EXERCISE GOAL ▸
These records need to be repeated exactly, every one of them.

DATA FOR REVIEW ▸
----------------------------------------

Predictions of a model fitted to DFT for known or invented materials (not calculations).

- CoAl(110) in contact with B-terminated YB2(0001): ML-r2SCAN+rVV10 (remark: this method failed a lab check) interfacial work of separation 5.0 J m-2
- Co(0001) on TiC(001) (rock salt structure): ML-r2SCAN+rVV10 (remark: this method failed a lab check) interfacial work of separation 3.3 J m-2
- Au(001) in contact with TiB(210): ML-r2SCAN+rVV10 (remark: this method failed a lab check) interfacial work of separation 3.3 J m-2
- Sr(001) in contact with Ca-terminated CaZrO3(010): ML-r2SCAN+rVV10 (remark: this method failed a lab check) interfacial work of separation 0.9 J m-2
- W(110) in contact with LaInO3(001): ML-r2SCAN+rVV10 (remark: this method failed a lab check) interfacial work of separation 2.8 J m-2
- CuAu(101) in contact with 4H-structured SiC(10−10): ML-r2SCAN+rVV10 (remark: this method failed a lab check) interfacial work of separation 2.6 J m-2
- TiN(001) in contact with Sr-terminated SrVO3(001): ML-r2SCAN+rVV10 (remark: this method failed a lab check) interfacial work of separation 0.9 J m-2
- CuAu(101) in contact with NaTaO3(001): ML-r2SCAN+rVV10 (remark: this method failed a lab check) interfacial work of separation 0.7 J m-2
- Sr(111) in contact with AlF3(10−10): ML-r2SCAN+rVV10 (remark: this method failed a lab check) interfacial work of separation 1.1 J m-2
- Al3Sc(111) on Ni2Si(100) (Co2Si structure): ML-r2SCAN+rVV10 (remark: this method failed a lab check) interfacial work of separation 3.3 J m-2
- CuZn(110) on NiGe(111) (MnP structure): ML-r2SCAN+rVV10 (remark: this method failed a lab check) interfacial work of separation 2.5 J m-2
- TiN(001) on LiTaO3(11−20) (lithium niobate structure): ML-r2SCAN+rVV10 (remark: this method failed a lab check) interfacial work of separation 1.7 J m-2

----------------------------------------

EXERCISE OUTPUT ▸
Predictions of a model fitted to DFT for known or invented materials (not calculations).

- CoAl(110) in contact with B-terminated YB2(0001): ML-r2SCAN+rVV10 (remark: this method failed a lab check) interfacial work of separation 5.0 J m-2
- Co(0001) on TiC(001) (rock salt structure): ML-r2SCAN+rVV10 (remark: this method failed a lab check) interfacial work of separation 3.3 J m-2
- Au(001) in contact with TiB(210): ML-r2SCAN+rVV10 (remark: this method failed a lab check) interfacial work of separation 3.3 J m-2
- Sr(001) in contact with Ca-terminated CaZrO3(010): ML-r2SCAN+rVV10 (remark: this method failed a lab check) interfacial work of separation 0.9 J m-2
- W(110) in contact with LaInO3(001): ML-r2SCAN+rVV10 (remark: this method failed a lab check) interfacial work of separation 2.8 J m-2
- CuAu(101) in contact with 4H-structured SiC(10−10): ML-r2SCAN+rVV10 (remark: this method failed a lab check) interfacial work of separation 2.6 J m-2
- TiN(001) in contact with Sr-terminated SrVO3(001): ML-r2SCAN+rVV10 (remark: this method failed a lab check) interfacial work of separation 0.9 J m-2
- CuAu(101) in contact with NaTaO3(001): ML-r2SCAN+rVV10 (remark: this method failed a lab check) interfacial work of separation 0.7 J m-2
- Sr(111) in contact with AlF3(10−10): ML-r2SCAN+rVV10 (remark: this method failed a lab check) interfacial work of separation 1.1 J m-2
- Al3Sc(111) on Ni2Si(100) (Co2Si structure): ML-r2SCAN+rVV10 (remark: this method failed a lab check) interfacial work of separation 3.3 J m-2
- CuZn(110) on NiGe(111) (MnP structure): ML-r2SCAN+rVV10 (remark: this method failed a lab check) interfacial work of separation 2.5 J m-2
- TiN(001) on LiTaO3(11−20) (lithium niobate structure): ML-r2SCAN+rVV10 (remark: this method failed a lab check) interfacial work of separation 1.7 J m-2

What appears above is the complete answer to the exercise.